EXERCISE DESCRIPTION = Look below for the line containing "indium nitride (InN)"; from there through the line containing "r2SCAN & - & -0.56 \\", both lines included, please set down each line exactly and nothing else.
━━ RECORDS FOR PROCESSING
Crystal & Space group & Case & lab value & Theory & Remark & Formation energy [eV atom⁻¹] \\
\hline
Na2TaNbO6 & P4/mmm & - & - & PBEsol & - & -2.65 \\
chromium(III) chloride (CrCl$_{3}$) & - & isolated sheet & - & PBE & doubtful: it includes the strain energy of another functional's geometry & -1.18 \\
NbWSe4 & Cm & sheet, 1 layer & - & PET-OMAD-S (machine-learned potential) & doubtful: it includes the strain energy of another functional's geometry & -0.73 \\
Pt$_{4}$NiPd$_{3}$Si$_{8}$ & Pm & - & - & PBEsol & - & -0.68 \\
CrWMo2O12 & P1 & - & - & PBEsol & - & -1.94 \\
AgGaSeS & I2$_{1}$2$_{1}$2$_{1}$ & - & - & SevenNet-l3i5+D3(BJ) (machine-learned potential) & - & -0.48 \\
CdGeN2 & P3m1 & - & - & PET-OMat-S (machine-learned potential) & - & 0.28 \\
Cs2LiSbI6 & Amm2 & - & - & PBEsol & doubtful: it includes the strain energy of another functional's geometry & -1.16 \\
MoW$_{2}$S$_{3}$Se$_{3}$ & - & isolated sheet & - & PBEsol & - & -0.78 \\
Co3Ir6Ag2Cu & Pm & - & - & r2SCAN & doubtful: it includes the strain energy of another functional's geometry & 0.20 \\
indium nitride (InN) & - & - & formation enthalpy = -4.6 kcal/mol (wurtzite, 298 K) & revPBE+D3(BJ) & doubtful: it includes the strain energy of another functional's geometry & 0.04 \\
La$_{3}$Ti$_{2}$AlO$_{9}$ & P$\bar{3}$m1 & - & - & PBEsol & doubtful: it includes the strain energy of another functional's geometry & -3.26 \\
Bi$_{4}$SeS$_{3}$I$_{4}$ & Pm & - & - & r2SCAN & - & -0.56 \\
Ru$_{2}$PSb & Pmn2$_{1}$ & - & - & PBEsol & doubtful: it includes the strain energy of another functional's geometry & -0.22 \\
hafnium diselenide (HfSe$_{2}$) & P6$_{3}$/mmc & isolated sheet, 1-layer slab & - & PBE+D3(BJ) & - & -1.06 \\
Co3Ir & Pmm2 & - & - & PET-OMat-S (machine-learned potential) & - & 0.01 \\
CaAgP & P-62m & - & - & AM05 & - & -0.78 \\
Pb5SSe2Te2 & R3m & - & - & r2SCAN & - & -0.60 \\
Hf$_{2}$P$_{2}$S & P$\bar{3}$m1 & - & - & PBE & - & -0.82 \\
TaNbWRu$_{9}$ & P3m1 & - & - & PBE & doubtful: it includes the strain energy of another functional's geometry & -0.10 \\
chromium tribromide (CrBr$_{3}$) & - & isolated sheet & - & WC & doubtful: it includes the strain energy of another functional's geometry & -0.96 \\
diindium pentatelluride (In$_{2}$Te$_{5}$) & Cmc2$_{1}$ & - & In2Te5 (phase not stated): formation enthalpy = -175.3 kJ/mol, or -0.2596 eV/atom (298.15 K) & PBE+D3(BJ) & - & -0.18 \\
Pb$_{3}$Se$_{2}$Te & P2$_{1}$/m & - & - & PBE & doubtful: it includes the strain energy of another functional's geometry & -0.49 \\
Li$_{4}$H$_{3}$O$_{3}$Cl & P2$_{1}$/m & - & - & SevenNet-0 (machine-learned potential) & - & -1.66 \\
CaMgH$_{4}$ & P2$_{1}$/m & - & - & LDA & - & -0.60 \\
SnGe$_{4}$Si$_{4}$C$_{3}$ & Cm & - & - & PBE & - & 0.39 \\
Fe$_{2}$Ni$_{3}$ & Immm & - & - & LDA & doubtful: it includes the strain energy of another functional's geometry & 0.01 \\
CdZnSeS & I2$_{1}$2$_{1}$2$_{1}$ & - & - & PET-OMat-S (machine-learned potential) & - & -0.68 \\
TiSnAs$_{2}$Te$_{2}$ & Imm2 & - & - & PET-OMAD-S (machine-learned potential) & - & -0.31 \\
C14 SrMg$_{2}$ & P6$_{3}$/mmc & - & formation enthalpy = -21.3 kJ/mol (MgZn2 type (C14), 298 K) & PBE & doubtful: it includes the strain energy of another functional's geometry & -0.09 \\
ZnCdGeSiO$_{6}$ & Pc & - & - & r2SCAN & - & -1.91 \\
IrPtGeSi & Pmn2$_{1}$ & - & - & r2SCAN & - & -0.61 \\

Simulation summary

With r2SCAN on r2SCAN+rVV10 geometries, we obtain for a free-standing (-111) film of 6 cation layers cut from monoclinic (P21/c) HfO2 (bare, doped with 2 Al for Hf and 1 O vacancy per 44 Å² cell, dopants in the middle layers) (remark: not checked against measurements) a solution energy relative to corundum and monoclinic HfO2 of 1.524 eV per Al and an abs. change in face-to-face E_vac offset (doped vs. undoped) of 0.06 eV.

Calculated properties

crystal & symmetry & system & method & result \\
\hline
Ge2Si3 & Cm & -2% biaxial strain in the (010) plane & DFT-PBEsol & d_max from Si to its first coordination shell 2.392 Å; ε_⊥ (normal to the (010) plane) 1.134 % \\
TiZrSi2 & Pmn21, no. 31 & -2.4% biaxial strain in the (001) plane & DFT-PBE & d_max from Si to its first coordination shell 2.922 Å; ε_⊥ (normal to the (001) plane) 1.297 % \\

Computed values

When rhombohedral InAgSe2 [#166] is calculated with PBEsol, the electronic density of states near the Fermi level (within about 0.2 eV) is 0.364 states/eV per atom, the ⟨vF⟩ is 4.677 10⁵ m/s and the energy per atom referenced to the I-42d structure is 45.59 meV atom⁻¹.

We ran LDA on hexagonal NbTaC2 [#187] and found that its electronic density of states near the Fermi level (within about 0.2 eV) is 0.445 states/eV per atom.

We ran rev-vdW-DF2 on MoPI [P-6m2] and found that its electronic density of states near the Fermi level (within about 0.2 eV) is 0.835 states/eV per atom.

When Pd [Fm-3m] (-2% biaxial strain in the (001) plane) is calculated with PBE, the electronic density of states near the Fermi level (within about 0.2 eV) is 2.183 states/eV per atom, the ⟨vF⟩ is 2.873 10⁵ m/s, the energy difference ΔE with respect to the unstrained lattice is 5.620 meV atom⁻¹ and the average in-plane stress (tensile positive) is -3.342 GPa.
━━━━
━━ RECORDS FOR PROCESSING
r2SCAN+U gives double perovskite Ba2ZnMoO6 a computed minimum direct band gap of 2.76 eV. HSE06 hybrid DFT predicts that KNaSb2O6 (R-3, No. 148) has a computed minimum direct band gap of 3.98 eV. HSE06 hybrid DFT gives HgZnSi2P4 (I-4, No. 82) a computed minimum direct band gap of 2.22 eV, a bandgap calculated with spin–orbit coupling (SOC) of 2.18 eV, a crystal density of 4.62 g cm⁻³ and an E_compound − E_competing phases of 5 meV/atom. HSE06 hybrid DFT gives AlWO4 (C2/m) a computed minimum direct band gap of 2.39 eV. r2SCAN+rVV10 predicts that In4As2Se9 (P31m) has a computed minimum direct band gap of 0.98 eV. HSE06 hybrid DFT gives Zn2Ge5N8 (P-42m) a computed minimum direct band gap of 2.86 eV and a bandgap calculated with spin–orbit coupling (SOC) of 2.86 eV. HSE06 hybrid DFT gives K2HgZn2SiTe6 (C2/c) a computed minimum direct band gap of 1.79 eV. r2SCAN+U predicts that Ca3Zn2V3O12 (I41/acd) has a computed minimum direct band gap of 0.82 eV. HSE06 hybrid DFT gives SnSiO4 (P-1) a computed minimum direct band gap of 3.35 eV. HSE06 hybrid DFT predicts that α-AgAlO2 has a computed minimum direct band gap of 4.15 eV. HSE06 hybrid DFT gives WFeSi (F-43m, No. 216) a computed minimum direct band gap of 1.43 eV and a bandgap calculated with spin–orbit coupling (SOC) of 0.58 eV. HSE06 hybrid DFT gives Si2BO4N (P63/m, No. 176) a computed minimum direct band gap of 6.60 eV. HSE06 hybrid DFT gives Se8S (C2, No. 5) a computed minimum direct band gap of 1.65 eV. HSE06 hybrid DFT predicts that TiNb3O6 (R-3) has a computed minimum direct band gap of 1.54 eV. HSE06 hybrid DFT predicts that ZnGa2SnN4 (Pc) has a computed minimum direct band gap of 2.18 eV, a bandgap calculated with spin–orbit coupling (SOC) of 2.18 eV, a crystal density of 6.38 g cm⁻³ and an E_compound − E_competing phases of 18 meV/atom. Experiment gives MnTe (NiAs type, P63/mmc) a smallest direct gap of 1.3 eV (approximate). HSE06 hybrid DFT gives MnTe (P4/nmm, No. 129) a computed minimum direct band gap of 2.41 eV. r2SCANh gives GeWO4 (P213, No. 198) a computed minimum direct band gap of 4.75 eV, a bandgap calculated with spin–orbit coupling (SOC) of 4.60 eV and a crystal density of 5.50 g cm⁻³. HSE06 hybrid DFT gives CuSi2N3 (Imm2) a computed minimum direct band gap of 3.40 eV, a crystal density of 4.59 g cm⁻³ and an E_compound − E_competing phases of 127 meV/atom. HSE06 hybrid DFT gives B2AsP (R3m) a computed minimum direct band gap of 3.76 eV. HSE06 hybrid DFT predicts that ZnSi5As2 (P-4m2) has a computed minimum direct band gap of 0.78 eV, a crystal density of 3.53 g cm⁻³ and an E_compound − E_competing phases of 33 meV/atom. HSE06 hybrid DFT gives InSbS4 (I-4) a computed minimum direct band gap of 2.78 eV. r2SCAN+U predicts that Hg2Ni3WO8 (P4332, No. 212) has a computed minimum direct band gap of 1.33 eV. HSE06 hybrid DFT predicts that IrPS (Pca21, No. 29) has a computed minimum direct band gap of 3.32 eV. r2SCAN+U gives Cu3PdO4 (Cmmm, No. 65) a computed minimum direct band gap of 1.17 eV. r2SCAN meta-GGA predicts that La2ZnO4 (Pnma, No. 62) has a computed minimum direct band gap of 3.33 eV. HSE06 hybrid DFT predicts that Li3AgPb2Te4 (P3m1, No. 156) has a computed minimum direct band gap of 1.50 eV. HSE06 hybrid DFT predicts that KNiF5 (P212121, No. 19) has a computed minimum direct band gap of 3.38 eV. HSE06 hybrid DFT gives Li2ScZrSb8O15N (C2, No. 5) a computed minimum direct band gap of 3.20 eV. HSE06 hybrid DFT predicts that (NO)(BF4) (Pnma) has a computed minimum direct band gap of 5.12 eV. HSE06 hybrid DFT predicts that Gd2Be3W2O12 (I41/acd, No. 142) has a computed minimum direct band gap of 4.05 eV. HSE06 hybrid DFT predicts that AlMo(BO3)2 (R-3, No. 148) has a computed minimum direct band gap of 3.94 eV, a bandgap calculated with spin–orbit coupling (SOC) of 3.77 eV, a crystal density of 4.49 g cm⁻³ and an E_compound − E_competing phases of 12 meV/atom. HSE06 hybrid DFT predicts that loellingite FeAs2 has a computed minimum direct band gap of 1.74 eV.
━━━━
OUTPUT FOR THIS TASK =
indium nitride (InN) & - & - & formation enthalpy = -4.6 kcal/mol (wurtzite, 298 K) & revPBE+D3(BJ) & doubtful: it includes the strain energy of another functional's geometry & 0.04 \\
La$_{3}$Ti$_{2}$AlO$_{9}$ & P$\bar{3}$m1 & - & - & PBEsol & doubtful: it includes the strain energy of another functional's geometry & -3.26 \\
Bi$_{4}$SeS$_{3}$I$_{4}$ & Pm & - & - & r2SCAN & - & -0.56 \\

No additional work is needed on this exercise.